# Description of the task
When a line of the entries below contains "tetragonal", it counts once; state how many such lines there are and nothing else.

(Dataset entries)
Estimates, from a fitted model

# ML-estimated Young's modulus [GPa]; ML-estimated formation energy [eV/atom]
K2Sn6Fe2N6O7 is 116, -0.98
V3SnC2 is 240, -0.46
Fe0.26Ta2.74 is 201, -0.02
LaY0.4Gd0.6O3 is 164, -3.80
Ti0.36Nb0.0086Ta0.4214V0.21C is 503, -0.80
Hf0.1Zr0.9 is 102, -0.08
Nb0.05Ta0.95Se2 is 68, -0.91
Si3Ni5 is 199, -0.49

# Machine-learning estimates for real and hypothetical materials (not first-principles results)

[ML-DFT (r2SCAN)] Mn2Au4AlGa (R-3m): current spin polarization = 38 %
[ML-DFT (r2SCAN)] tetragonal TiRuPd2 (P4/mmm, no. 123): current spin polarization = -10 %
[ML-DFT (r2SCAN)] cubic SiNiSb (F-43m, no. 216): current spin polarization = 27 %
[ML-DFT (r2SCAN)] tetragonal Ti2CuRh (I-4m2, no. 119): current spin polarization = -3 %
[ML-DFT (r2SCAN)] tetragonal Cu2Ga3Al (P-4m2, no. 115): current spin polarization = 22 %
[ML-DFT (r2SCAN)] trigonal MoRh2O6 (P-31m, no. 162): current spin polarization = 41 %
[ML-DFT (r2SCAN)] hexagonal CaTb3V6Ga2Sn6 (P6/mmm, no. 191) (remark: 4f moments left out): current spin polarization = -2 %
[ML-DFT (r2SCAN)] triclinic Mg2Mn8Cu17S24 (P1, no. 1): current spin polarization = 99 %
[ML-DFT (r2SCAN)] orthorhombic Co2NiAu2 (Cmcm, no. 63): current spin polarization = 68 %
[ML-DFT (r2SCAN)] tetragonal CoNi6Al (P4/mmm, no. 123): current spin polarization = 55 %
[ML-DFT (r2SCAN)] hexagonal Fe5Co4Cu11Sn8 (P6_3mc, no. 186): current spin polarization = 66 %
[ML-DFT (r2SCAN)] monoclinic Ti2Ni6Pt (C2/m, no. 12): current spin polarization = 11 %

# Task output
4